> [WHAT THE TASK REQUIRES]
Where the word "PBEsol" shows up in the entries below, please copy the whole line.
====================
## P4 Tl1 Y3 (space group No. 221)
DFT (PBEsol) results
calculated band-gap energy: 0.00 eV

fergusonite lutetium orthotantalate in C2/c / r²SCAN (remark: without LO-TO splitting) / highest zone-center phonon frequency: 824 cm-1
LiNa2F3 in P-3m1 / GGA-PBEsol (remark: without LO-TO splitting) / highest zone-center phonon frequency: 489 cm-1
PbBF5 in Cm / r²SCAN (remark: without LO-TO splitting) / highest zone-center phonon frequency: 1091 cm-1
Sc2ZnSe4 in Pnma / r²SCAN (remark: without LO-TO splitting) / highest zone-center phonon frequency: 306 cm-1
CsBrO3 (caesium bromate) in R3m / r²SCAN (remark: without LO-TO splitting) / highest zone-center phonon frequency: 803 cm-1
thallium indium sulfide-II in R-3m / r2SCAN+rVV10 (remark: without LO-TO splitting) / highest zone-center phonon frequency: 284 cm-1
BiLiS2 in Fd-3m / HSE06 (remark: without LO-TO splitting) / highest zone-center phonon frequency: 264 cm-1
Rb2HgTe2 in C2/m / r2SCAN+rVV10 (remark: without LO-TO splitting) / highest zone-center phonon frequency: 207 cm-1
NaP5 in P21/m / r2SCAN+rVV10 (remark: without LO-TO splitting) / highest zone-center phonon frequency: 513 cm-1
ordered LiSn0.5Ge0.5O2 in C2 / r²SCAN (remark: without LO-TO splitting) / highest zone-center phonon frequency: 753 cm-1
Hf2CsSe3F3 in P-3 / r2SCAN+rVV10 (remark: without LO-TO splitting) / highest zone-center phonon frequency: 581 cm-1
LiBe2(BO3)F2 in R32 / r2SCAN+rVV10 (remark: without LO-TO splitting) / highest zone-center phonon frequency: 1314 cm-1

Computed values

amorphous multicomponent oxide with In, Ga and Zn cations in a mole ratio of 5:1:3, In atom (bonded to 6 O at 2.05 to 2.46 Å), pristine structure from quench run 4 / r2SCAN meta-GGA (remark: such values missed their lab check, which had only other elements; a learned potential made the glass) / C_Q (e²qQ/h) of ¹¹⁵In 164 MHz / EFG asymmetry parameter η 0.39
a-In-Ga-O (cation ratio In:Ga = 3:1), In atom (bonded to 6 O at 2.12 to 2.45 Å), pristine structure from quench run 2 / r2SCAN meta-GGA (remark: such values missed their lab check, which had only other elements; a learned potential made the glass) / C_Q (e²qQ/h) of ¹¹⁵In -150 MHz / EFG asymmetry parameter η 0.48
a-In-Zn-O (cation ratio In:Zn = 5:1), In atom (bonded to 5 O; to 6 O without the defect; 2.32 Å from the defect) at an O vacancy (charge +2; the missing O was bonded to 4 In; nearest metals In at 2.1 Å, In at 2.2 Å, In at 2.3 Å, In at 2.3 Å and In at 3.4 Å) / LAK on r2SCAN geometries (remark: such values missed their lab check, which had only other elements; a learned potential made the glass; includes a lasting rearrangement of the glass) / C_Q (e²qQ/h) of ¹¹⁵In -220 MHz
amorphous InGaZnO4 generated with a cooling rate of 3 K/ps, In atom (bonded to 5 O at 2.07 to 2.21 Å), pristine structure from quench run 7 / r2SCAN with semicore states (remark: such values missed their lab check, which had only other elements; a learned potential made the glass) / C_Q (e²qQ/h) of ¹¹⁵In 165 MHz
====================
> [THE COMPLETED TASK]
DFT (PBEsol) results
LiNa2F3 in P-3m1 / GGA-PBEsol (remark: without LO-TO splitting) / highest zone-center phonon frequency: 489 cm-1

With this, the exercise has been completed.